- [Problem requirements]: After locating the line that contains "Ba0.4Te0.6 | 29.0, 1400" in the following entries, reproduce it and each later line exactly, including the last.
================================
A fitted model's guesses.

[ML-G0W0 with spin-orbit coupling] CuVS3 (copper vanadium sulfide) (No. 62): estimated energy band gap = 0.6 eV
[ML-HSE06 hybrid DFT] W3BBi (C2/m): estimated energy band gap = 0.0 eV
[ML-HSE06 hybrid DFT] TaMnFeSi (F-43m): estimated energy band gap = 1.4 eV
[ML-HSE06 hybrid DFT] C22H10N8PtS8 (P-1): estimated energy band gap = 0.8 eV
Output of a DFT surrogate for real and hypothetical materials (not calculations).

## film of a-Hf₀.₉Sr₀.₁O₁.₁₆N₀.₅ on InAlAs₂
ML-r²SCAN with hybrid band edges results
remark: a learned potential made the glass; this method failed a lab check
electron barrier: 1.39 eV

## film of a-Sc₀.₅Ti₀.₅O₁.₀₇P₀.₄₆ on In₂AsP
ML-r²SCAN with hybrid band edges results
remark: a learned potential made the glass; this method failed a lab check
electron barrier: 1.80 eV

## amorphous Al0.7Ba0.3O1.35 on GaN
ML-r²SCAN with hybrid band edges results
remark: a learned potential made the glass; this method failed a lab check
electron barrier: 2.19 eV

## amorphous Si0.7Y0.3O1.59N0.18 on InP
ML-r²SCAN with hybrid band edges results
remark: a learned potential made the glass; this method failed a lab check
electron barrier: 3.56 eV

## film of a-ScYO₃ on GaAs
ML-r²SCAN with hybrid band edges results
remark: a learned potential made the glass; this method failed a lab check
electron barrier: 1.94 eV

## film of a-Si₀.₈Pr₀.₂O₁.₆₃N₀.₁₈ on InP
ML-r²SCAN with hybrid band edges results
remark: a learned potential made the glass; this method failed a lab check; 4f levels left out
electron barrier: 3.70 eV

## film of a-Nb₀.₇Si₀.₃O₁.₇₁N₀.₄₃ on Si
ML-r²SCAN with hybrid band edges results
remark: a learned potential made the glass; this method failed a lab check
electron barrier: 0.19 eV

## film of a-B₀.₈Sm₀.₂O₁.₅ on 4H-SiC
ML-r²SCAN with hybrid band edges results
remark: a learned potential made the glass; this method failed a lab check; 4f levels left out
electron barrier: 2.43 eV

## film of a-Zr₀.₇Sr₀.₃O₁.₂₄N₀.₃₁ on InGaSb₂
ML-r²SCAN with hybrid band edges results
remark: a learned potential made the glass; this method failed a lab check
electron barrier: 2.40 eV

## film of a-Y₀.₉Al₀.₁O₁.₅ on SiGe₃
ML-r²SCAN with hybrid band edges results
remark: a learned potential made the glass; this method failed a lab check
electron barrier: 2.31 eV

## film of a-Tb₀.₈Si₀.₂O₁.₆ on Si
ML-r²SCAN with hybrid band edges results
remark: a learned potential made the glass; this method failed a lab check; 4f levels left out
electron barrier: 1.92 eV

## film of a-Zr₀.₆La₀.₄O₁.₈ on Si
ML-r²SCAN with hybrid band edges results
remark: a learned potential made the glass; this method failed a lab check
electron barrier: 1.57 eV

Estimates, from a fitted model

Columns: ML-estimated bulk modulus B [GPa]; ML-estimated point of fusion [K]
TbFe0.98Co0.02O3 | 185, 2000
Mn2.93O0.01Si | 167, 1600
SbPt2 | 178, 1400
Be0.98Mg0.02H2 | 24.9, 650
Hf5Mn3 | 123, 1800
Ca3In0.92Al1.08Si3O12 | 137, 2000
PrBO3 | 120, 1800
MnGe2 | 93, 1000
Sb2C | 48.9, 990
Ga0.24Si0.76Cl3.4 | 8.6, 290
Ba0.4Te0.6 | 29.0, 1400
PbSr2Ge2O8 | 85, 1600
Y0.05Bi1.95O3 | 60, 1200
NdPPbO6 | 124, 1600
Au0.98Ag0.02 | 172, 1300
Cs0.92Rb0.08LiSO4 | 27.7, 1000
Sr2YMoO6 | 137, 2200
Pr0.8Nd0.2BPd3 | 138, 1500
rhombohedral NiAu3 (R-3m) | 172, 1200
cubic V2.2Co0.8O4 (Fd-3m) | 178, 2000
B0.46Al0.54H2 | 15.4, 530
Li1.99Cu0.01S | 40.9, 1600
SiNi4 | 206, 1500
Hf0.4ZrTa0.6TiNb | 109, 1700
================================
- [Response]:
Ba0.4Te0.6 | 29.0, 1400
PbSr2Ge2O8 | 85, 1600
Y0.05Bi1.95O3 | 60, 1200
NdPPbO6 | 124, 1600
Au0.98Ag0.02 | 172, 1300
Cs0.92Rb0.08LiSO4 | 27.7, 1000
Sr2YMoO6 | 137, 2200
Pr0.8Nd0.2BPd3 | 138, 1500
rhombohedral NiAu3 (R-3m) | 172, 1200
cubic V2.2Co0.8O4 (Fd-3m) | 178, 2000
B0.46Al0.54H2 | 15.4, 530
Li1.99Cu0.01S | 40.9, 1600
SiNi4 | 206, 1500
Hf0.4ZrTa0.6TiNb | 109, 1700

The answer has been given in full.